■ GOAL OF THE EXERCISE ■
Your answer should show every line of the material below that includes "states".

■ RECORDS SUPPLIED ■

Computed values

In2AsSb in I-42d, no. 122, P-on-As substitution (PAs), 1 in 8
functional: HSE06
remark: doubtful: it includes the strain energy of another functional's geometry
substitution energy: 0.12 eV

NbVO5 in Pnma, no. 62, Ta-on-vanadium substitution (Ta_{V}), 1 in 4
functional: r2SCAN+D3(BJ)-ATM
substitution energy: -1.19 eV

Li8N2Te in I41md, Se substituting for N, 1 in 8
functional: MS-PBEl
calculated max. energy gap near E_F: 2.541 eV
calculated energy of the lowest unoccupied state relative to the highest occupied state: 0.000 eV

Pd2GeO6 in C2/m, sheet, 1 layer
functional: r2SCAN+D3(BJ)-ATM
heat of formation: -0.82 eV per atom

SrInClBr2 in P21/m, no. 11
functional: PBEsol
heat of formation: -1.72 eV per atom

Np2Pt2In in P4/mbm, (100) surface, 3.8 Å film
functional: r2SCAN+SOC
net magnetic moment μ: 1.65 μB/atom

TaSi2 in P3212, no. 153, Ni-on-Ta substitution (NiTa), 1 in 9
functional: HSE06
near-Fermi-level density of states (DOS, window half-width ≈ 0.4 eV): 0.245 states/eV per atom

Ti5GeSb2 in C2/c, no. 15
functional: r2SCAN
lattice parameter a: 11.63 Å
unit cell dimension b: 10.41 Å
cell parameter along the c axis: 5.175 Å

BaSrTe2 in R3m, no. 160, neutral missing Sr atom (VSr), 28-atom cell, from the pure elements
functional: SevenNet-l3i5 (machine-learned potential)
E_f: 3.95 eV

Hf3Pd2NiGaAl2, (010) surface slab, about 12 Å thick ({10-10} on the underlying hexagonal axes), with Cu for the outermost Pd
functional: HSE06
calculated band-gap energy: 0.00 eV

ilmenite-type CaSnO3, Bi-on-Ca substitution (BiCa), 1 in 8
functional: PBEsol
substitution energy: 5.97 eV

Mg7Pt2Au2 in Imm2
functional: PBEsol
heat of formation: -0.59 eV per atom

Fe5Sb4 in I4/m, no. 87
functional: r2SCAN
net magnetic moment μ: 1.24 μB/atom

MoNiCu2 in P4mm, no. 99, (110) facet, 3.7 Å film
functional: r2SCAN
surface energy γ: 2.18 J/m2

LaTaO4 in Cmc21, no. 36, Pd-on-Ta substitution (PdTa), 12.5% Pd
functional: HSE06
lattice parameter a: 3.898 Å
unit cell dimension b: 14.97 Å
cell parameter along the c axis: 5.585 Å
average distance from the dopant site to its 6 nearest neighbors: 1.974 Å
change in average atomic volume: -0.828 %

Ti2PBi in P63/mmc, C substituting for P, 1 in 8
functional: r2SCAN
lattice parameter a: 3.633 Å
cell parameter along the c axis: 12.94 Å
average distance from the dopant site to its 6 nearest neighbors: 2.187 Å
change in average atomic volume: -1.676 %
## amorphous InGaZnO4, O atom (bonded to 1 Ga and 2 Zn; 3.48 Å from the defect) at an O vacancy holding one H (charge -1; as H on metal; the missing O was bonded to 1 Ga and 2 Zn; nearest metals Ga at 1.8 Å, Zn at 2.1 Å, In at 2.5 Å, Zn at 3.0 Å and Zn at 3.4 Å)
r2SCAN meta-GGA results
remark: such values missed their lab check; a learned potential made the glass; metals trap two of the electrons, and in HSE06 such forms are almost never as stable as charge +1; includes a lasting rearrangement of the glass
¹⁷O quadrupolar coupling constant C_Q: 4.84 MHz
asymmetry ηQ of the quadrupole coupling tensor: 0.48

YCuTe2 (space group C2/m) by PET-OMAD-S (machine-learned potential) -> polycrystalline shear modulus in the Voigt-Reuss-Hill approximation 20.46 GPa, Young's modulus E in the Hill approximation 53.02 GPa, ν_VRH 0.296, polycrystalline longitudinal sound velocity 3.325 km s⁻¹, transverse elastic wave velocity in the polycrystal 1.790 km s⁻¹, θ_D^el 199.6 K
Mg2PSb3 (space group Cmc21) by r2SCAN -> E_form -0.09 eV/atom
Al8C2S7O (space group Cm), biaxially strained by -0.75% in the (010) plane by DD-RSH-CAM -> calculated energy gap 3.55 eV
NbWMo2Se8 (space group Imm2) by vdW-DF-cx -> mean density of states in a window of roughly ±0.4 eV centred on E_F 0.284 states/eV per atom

■ ANSWER TO THE PROBLEM ■
near-Fermi-level density of states (DOS, window half-width ≈ 0.4 eV): 0.245 states/eV per atom
NbWMo2Se8 (space group Imm2) by vdW-DF-cx -> mean density of states in a window of roughly ±0.4 eV centred on E_F 0.284 states/eV per atom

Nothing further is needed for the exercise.